Give every line of the listing word for word, beginning at the first and including the line with "Co 3.446 2.435 11.983" as the last.

Content starts

Relaxed surfaces of VMnCo4Si2 (R-3m)

Miller indices refer to the conventional cell with roughly a = 4.0 Å, c = 19.4 Å. A slab's termination, or an adsorbate's site, needn't be the most stable one. Unless it was free, the lattice is the bulk crystal's, which may come from another functional.

A (11-20) slab with Cl added as an adsorbate (1 Cl, 20 Co, 5 Mn, 10 Si and 5 V atoms, net moment 35.6 μB), relaxed in r2SCAN with the first 24 atoms held:
41
Lattice="6.8718 0 0 -2.2972 6.4869 0 0 0 22.5062" pbc="T T F"
Mn 2.287 3.243 5.924
V 0 0 5.98
Co 2.288 0.738 6.084
Si 4.571 1.631 6.054
Si 0.003 4.856 6.054
Co 2.287 5.749 6.084
Co -0.065 2.447 6.155
Co 4.64 4.04 6.155
Mn 3.436 0 8.044
Co 5.759 0.796 8.03
Si 1.171 1.632 7.979
Co 3.456 2.44 8.033
V -1.149 3.243 8.013
Co 1.119 4.047 8.033
Si 3.404 4.855 7.979
Co -1.185 5.691 8.03
V 0 0 10.003
Co 2.25 0.809 10.003
Si 4.561 1.619 10.003
Co -0.011 2.413 10.003
Mn 2.287 3.243 10.003
Co 4.586 4.074 10.003
Si 0.014 4.868 10.003
Co 2.325 5.678 10.003
Co 5.769 0.796 11.998
Si 1.168 1.621 12.008
Co 3.446 2.435 11.983
V -1.146 3.236 11.991
Co 1.132 4.034 11.984
Si 3.413 4.858 12.006
Co -1.182 5.694 11.988
Mn 1.139 6.483 11.964
Co -0.066 2.447 13.848
Co 4.632 4.08 13.83
Co 2.307 0.746 13.92
Si 4.553 1.648 13.938
Si 0.009 4.853 13.913
Co 2.312 5.757 13.916
Mn 2.311 3.261 14.099
V 4.543 6.434 14.075
Cl 0.912 1.332 15.743

A (11-20) slab with OH added as an adsorbate (20 Co, 1 H, 5 Mn, 1 O, 10 Si and 5 V atoms, net moment 36.4 μB), relaxed in r2SCAN with the first 24 atoms held:
42
Lattice="6.8718 0 0 -2.2972 6.4869 0 0 0 22.5062" pbc="T T F"
Mn 2.287 3.243 5.924
V 0 0 5.98
Co 2.288 0.738 6.084
Si 4.571 1.631 6.054
Si 0.003 4.856 6.054
Co 2.287 5.749 6.084
Co -0.065 2.447 6.155
Co 4.64 4.04 6.155
Mn 3.436 0 8.044
Co 5.759 0.796 8.03
Si 1.171 1.632 7.979
Co 3.456 2.44 8.033
V -1.149 3.243 8.013
Co 1.119 4.047 8.033
Si 3.404 4.855 7.979
Co -1.185 5.691 8.03
V 0 0 10.003
Co 2.25 0.809 10.003
Si 4.561 1.619 10.003
Co -0.011 2.413 10.003
Mn 2.287 3.243 10.003
Co 4.586 4.074 10.003
Si 0.014 4.868 10.003
Co 2.325 5.678 10.003
Co 5.768 0.795 11.994
Si 1.173 1.62 12.002
Co 3.45 2.434 11.982
V -1.145 3.236 11.995
Co 1.13 4.038 11.979
Si 3.414 4.855 12.005
Co -1.186 5.69 11.998
Mn 1.135 6.484 11.968
Co -0.066 2.44 13.831
Si 4.55 1.653 13.941
Co 4.632 4.09 13.855
Si 0.023 4.836 13.928
Co 2.304 5.766 13.928
Co 2.318 0.757 13.962
V 4.532 6.444 14.047
Mn 2.307 3.279 14.07
O 0.802 1.159 15.322
H 0.78 1.065 16.28

A (11-20) slab with OH added as an adsorbate (20 Co, 1 H, 5 Mn, 1 O, 10 Si and 5 V atoms, net moment 36.2 μB), relaxed in r2SCAN with the first 24 atoms held:
42
Lattice="6.8718 0 0 -2.2972 6.4869 0 0 0 22.5062" pbc="T T F"
Mn 2.287 3.243 5.924
V 0 0 5.98
Co 2.288 0.738 6.084
Si 4.571 1.631 6.054
Si 0.003 4.856 6.054
Co 2.287 5.749 6.084
Co -0.065 2.447 6.155
Co 4.64 4.04 6.155
Mn 3.436 0 8.044
Co 5.759 0.796 8.03
Si 1.171 1.632 7.979
Co 3.456 2.44 8.033
V -1.149 3.243 8.013
Co 1.119 4.047 8.033
Si 3.404 4.855 7.979
Co -1.185 5.691 8.03
V 0 0 10.003
Co 2.25 0.809 10.003
Si 4.561 1.619 10.003
Co -0.011 2.413 10.003
Mn 2.287 3.243 10.003
Co 4.586 4.074 10.003
Si 0.014 4.868 10.003
Co 2.325 5.678 10.003
Mn 3.421 0.004 11.984
Co 5.757 0.793 11.977
Si 1.175 1.609 12.032
Co 3.448 2.434 11.981
V 5.72 3.237 11.968
Co 1.134 4.039 11.958
Si 3.414 4.865 12.015
Co -1.192 5.697 12.006
Co -0.108 2.454 13.774
Co 4.663 4.074 13.84
Si 0.053 4.817 13.899
Co 2.305 5.756 13.924
Co 2.301 0.759 14.024
Si 4.568 1.631 13.951
Mn 2.304 3.267 14.047
V 4.538 6.456 14.106
O 0.94 0.521 15.618
H 0.718 1.295 16.147

A (11-20) slab with OH added as an adsorbate (20 Co, 1 H, 5 Mn, 1 O, 10 Si and 5 V atoms, net moment 36 μB), relaxed in r2SCAN with the first 24 atoms held:
42
Lattice="6.8718 0 0 -2.2972 6.4869 0 0 0 22.5062" pbc="T T F"
Mn 2.287 3.243 5.924
V 0 0 5.98
Co 2.288 0.738 6.084
Si 4.571 1.631 6.054
Si 0.003 4.856 6.054
Co 2.287 5.749 6.084
Co -0.065 2.447 6.155
Co 4.64 4.04 6.155
Mn 3.436 0 8.044
Co 5.759 0.796 8.03
Si 1.171 1.632 7.979
Co 3.456 2.44 8.033
V -1.149 3.243 8.013
Co 1.119 4.047 8.033
Si 3.404 4.855 7.979
Co -1.185 5.691 8.03
V 0 0 10.003
Co 2.25 0.809 10.003
Si 4.561 1.619 10.003
Co -0.011 2.413 10.003
Mn 2.287 3.243 10.003
Co 4.586 4.074 10.003
Si 0.014 4.868 10.003
Co 2.325 5.678 10.003
Co 5.752 0.802 11.971
Si 1.154 1.608 12.03
Co 3.445 2.448 11.97
V -1.147 3.243 11.986
Co 1.132 4.039 11.969
Si 3.422 4.879 12.03
Co -1.182 5.689 11.981
Mn 1.14 6.486 11.952
Co -0.084 2.422 13.841
Co 4.667 4.063 13.841
Co 2.285 0.73 13.901
Si 4.544 1.638 13.91
Si 0.036 4.848 13.912
Co 2.295 5.752 13.898
Mn 2.29 3.243 14.072
V -2.282 6.476 14.272
O -2.29 6.478 16.049
H -1.666 6.042 16.636

A (11-20) slab (20 Co, 5 Mn, 10 Si and 5 V atoms, net moment 34.8 μB), relaxed in r2SCAN with the first 24 atoms held:
40
Lattice="6.8718 0 0 -2.2972 6.4869 0 0 0 22.5062" pbc="T T F"
Mn 2.287 3.243 5.924
V 0 0 5.98
Co 2.288 0.738 6.084
Si 4.571 1.631 6.054
Si 0.003 4.856 6.054
Co 2.287 5.749 6.084
Co -0.065 2.447 6.155
Co 4.64 4.04 6.155
Mn 3.436 0 8.044
Co 5.759 0.796 8.03
Si 1.171 1.632 7.979
Co 3.456 2.44 8.033
V -1.149 3.243 8.013
Co 1.119 4.047 8.033
Si 3.404 4.855 7.979
Co -1.185 5.691 8.03
V 0 0 10.003
Co 2.25 0.809 10.003
Si 4.561 1.619 10.003
Co -0.011 2.413 10.003
Mn 2.287 3.243 10.003
Co 4.586 4.074 10.003
Si 0.014 4.868 10.003
Co 2.325 5.678 10.003
Mn 3.435 0.001 11.964
Co 5.76 0.795 11.977
Si 1.172 1.631 12.03
Co 3.456 2.441 11.973
V -1.148 3.243 11.993
Co 1.119 4.047 11.974
Si 3.405 4.856 12.027
Co -1.185 5.692 11.978
Co -0.065 2.45 13.849
Co 2.291 0.738 13.926
Co 4.64 4.043 13.853
Co 2.292 5.753 13.924
V 0 0.001 14.031
Si 4.573 1.634 13.952
Si 0.005 4.857 13.951
Mn 2.288 3.245 14.084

Content ends

Task result:
Relaxed surfaces of VMnCo4Si2 (R-3m)

Miller indices refer to the conventional cell with roughly a = 4.0 Å, c = 19.4 Å. A slab's termination, or an adsorbate's site, needn't be the most stable one. Unless it was free, the lattice is the bulk crystal's, which may come from another functional.

A (11-20) slab with Cl added as an adsorbate (1 Cl, 20 Co, 5 Mn, 10 Si and 5 V atoms, net moment 35.6 μB), relaxed in r2SCAN with the first 24 atoms held:
41
Lattice="6.8718 0 0 -2.2972 6.4869 0 0 0 22.5062" pbc="T T F"
Mn 2.287 3.243 5.924
V 0 0 5.98
Co 2.288 0.738 6.084
Si 4.571 1.631 6.054
Si 0.003 4.856 6.054
Co 2.287 5.749 6.084
Co -0.065 2.447 6.155
Co 4.64 4.04 6.155
Mn 3.436 0 8.044
Co 5.759 0.796 8.03
Si 1.171 1.632 7.979
Co 3.456 2.44 8.033
V -1.149 3.243 8.013
Co 1.119 4.047 8.033
Si 3.404 4.855 7.979
Co -1.185 5.691 8.03
V 0 0 10.003
Co 2.25 0.809 10.003
Si 4.561 1.619 10.003
Co -0.011 2.413 10.003
Mn 2.287 3.243 10.003
Co 4.586 4.074 10.003
Si 0.014 4.868 10.003
Co 2.325 5.678 10.003
Co 5.769 0.796 11.998
Si 1.168 1.621 12.008
Co 3.446 2.435 11.983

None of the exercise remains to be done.